■ **Your task**
Copy the listing that follows, line for line, without a single difference.

'''

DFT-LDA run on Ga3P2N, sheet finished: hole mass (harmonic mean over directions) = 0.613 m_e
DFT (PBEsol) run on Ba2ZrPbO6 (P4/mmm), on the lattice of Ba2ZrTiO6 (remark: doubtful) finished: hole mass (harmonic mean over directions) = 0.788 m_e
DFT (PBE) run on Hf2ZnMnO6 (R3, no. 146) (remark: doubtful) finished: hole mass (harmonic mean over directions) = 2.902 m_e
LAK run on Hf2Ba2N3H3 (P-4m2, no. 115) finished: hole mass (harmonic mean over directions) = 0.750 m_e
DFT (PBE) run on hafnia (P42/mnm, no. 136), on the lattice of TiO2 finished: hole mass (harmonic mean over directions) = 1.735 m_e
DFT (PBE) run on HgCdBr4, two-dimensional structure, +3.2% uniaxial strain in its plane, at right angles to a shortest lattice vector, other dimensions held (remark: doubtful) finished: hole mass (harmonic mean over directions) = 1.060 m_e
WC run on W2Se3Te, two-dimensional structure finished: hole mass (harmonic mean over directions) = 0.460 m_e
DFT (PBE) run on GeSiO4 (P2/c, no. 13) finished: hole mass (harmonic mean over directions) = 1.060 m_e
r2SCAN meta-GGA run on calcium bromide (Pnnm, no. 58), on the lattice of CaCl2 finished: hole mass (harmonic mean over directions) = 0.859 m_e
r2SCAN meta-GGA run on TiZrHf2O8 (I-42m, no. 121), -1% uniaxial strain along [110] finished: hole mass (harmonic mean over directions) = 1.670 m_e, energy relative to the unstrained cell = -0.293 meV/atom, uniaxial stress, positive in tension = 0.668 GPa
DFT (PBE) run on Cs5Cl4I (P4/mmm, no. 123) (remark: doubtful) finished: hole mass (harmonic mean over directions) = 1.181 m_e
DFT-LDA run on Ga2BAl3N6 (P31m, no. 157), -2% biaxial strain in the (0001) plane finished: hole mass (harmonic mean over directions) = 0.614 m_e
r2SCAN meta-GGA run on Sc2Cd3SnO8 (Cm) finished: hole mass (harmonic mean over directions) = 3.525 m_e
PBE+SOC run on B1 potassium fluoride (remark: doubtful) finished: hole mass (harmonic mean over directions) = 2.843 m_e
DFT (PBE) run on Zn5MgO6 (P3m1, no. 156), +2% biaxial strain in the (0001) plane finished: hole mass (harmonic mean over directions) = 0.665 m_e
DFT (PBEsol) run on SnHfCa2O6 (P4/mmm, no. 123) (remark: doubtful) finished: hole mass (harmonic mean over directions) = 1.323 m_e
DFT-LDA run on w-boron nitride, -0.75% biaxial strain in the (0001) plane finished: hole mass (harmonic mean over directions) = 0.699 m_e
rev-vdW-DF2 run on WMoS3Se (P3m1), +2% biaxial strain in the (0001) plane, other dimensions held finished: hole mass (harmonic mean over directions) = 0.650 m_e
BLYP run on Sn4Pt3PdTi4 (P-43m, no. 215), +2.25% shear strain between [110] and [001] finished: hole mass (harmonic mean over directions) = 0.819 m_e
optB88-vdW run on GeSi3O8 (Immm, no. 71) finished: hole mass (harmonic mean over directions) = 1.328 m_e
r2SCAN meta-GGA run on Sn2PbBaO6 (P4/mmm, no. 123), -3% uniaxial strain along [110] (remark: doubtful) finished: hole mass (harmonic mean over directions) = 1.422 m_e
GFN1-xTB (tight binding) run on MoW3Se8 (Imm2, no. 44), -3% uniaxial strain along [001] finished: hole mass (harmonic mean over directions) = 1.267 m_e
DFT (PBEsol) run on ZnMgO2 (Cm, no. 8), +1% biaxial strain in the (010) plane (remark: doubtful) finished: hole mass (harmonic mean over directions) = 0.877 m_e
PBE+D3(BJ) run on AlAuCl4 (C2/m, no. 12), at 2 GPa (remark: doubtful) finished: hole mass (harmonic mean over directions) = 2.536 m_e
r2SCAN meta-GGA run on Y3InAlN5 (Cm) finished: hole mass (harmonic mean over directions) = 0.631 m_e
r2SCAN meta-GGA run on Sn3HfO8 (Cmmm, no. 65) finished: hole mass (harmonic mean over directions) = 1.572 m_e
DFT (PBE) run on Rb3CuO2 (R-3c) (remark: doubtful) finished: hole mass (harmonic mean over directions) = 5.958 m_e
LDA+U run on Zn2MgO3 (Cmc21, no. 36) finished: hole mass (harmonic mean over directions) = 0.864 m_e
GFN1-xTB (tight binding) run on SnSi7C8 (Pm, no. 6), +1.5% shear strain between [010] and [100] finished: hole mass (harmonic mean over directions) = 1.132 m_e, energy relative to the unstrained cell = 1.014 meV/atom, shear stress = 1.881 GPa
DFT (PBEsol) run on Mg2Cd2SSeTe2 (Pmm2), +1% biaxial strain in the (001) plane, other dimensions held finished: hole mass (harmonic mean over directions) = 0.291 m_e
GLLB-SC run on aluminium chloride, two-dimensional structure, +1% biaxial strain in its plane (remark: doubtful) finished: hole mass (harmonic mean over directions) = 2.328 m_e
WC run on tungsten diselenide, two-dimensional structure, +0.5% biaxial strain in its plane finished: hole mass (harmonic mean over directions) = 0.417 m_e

'''

■ **Result**
DFT-LDA run on Ga3P2N, sheet finished: hole mass (harmonic mean over directions) = 0.613 m_e
DFT (PBEsol) run on Ba2ZrPbO6 (P4/mmm), on the lattice of Ba2ZrTiO6 (remark: doubtful) finished: hole mass (harmonic mean over directions) = 0.788 m_e
DFT (PBE) run on Hf2ZnMnO6 (R3, no. 146) (remark: doubtful) finished: hole mass (harmonic mean over directions) = 2.902 m_e
LAK run on Hf2Ba2N3H3 (P-4m2, no. 115) finished: hole mass (harmonic mean over directions) = 0.750 m_e
DFT (PBE) run on hafnia (P42/mnm, no. 136), on the lattice of TiO2 finished: hole mass (harmonic mean over directions) = 1.735 m_e
DFT (PBE) run on HgCdBr4, two-dimensional structure, +3.2% uniaxial strain in its plane, at right angles to a shortest lattice vector, other dimensions held (remark: doubtful) finished: hole mass (harmonic mean over directions) = 1.060 m_e
WC run on W2Se3Te, two-dimensional structure finished: hole mass (harmonic mean over directions) = 0.460 m_e
DFT (PBE) run on GeSiO4 (P2/c, no. 13) finished: hole mass (harmonic mean over directions) = 1.060 m_e
r2SCAN meta-GGA run on calcium bromide (Pnnm, no. 58), on the lattice of CaCl2 finished: hole mass (harmonic mean over directions) = 0.859 m_e
r2SCAN meta-GGA run on TiZrHf2O8 (I-42m, no. 121), -1% uniaxial strain along [110] finished: hole mass (harmonic mean over directions) = 1.670 m_e, energy relative to the unstrained cell = -0.293 meV/atom, uniaxial stress, positive in tension = 0.668 GPa
DFT (PBE) run on Cs5Cl4I (P4/mmm, no. 123) (remark: doubtful) finished: hole mass (harmonic mean over directions) = 1.181 m_e
DFT-LDA run on Ga2BAl3N6 (P31m, no. 157), -2% biaxial strain in the (0001) plane finished: hole mass (harmonic mean over directions) = 0.614 m_e
r2SCAN meta-GGA run on Sc2Cd3SnO8 (Cm) finished: hole mass (harmonic mean over directions) = 3.525 m_e
PBE+SOC run on B1 potassium fluoride (remark: doubtful) finished: hole mass (harmonic mean over directions) = 2.843 m_e
DFT (PBE) run on Zn5MgO6 (P3m1, no. 156), +2% biaxial strain in the (0001) plane finished: hole mass (harmonic mean over directions) = 0.665 m_e
DFT (PBEsol) run on SnHfCa2O6 (P4/mmm, no. 123) (remark: doubtful) finished: hole mass (harmonic mean over directions) = 1.323 m_e
DFT-LDA run on w-boron nitride, -0.75% biaxial strain in the (0001) plane finished: hole mass (harmonic mean over directions) = 0.699 m_e
rev-vdW-DF2 run on WMoS3Se (P3m1), +2% biaxial strain in the (0001) plane, other dimensions held finished: hole mass (harmonic mean over directions) = 0.650 m_e
BLYP run on Sn4Pt3PdTi4 (P-43m, no. 215), +2.25% shear strain between [110] and [001] finished: hole mass (harmonic mean over directions) = 0.819 m_e
optB88-vdW run on GeSi3O8 (Immm, no. 71) finished: hole mass (harmonic mean over directions) = 1.328 m_e
r2SCAN meta-GGA run on Sn2PbBaO6 (P4/mmm, no. 123), -3% uniaxial strain along [110] (remark: doubtful) finished: hole mass (harmonic mean over directions) = 1.422 m_e
GFN1-xTB (tight binding) run on MoW3Se8 (Imm2, no. 44), -3% uniaxial strain along [001] finished: hole mass (harmonic mean over directions) = 1.267 m_e
DFT (PBEsol) run on ZnMgO2 (Cm, no. 8), +1% biaxial strain in the (010) plane (remark: doubtful) finished: hole mass (harmonic mean over directions) = 0.877 m_e
PBE+D3(BJ) run on AlAuCl4 (C2/m, no. 12), at 2 GPa (remark: doubtful) finished: hole mass (harmonic mean over directions) = 2.536 m_e
r2SCAN meta-GGA run on Y3InAlN5 (Cm) finished: hole mass (harmonic mean over directions) = 0.631 m_e
r2SCAN meta-GGA run on Sn3HfO8 (Cmmm, no. 65) finished: hole mass (harmonic mean over directions) = 1.572 m_e
DFT (PBE) run on Rb3CuO2 (R-3c) (remark: doubtful) finished: hole mass (harmonic mean over directions) = 5.958 m_e
LDA+U run on Zn2MgO3 (Cmc21, no. 36) finished: hole mass (harmonic mean over directions) = 0.864 m_e
GFN1-xTB (tight binding) run on SnSi7C8 (Pm, no. 6), +1.5% shear strain between [010] and [100] finished: hole mass (harmonic mean over directions) = 1.132 m_e, energy relative to the unstrained cell = 1.014 meV/atom, shear stress = 1.881 GPa
DFT (PBEsol) run on Mg2Cd2SSeTe2 (Pmm2), +1% biaxial strain in the (001) plane, other dimensions held finished: hole mass (harmonic mean over directions) = 0.291 m_e
GLLB-SC run on aluminium chloride, two-dimensional structure, +1% biaxial strain in its plane (remark: doubtful) finished: hole mass (harmonic mean over directions) = 2.328 m_e
WC run on tungsten diselenide, two-dimensional structure, +0.5% biaxial strain in its plane finished: hole mass (harmonic mean over directions) = 0.417 m_e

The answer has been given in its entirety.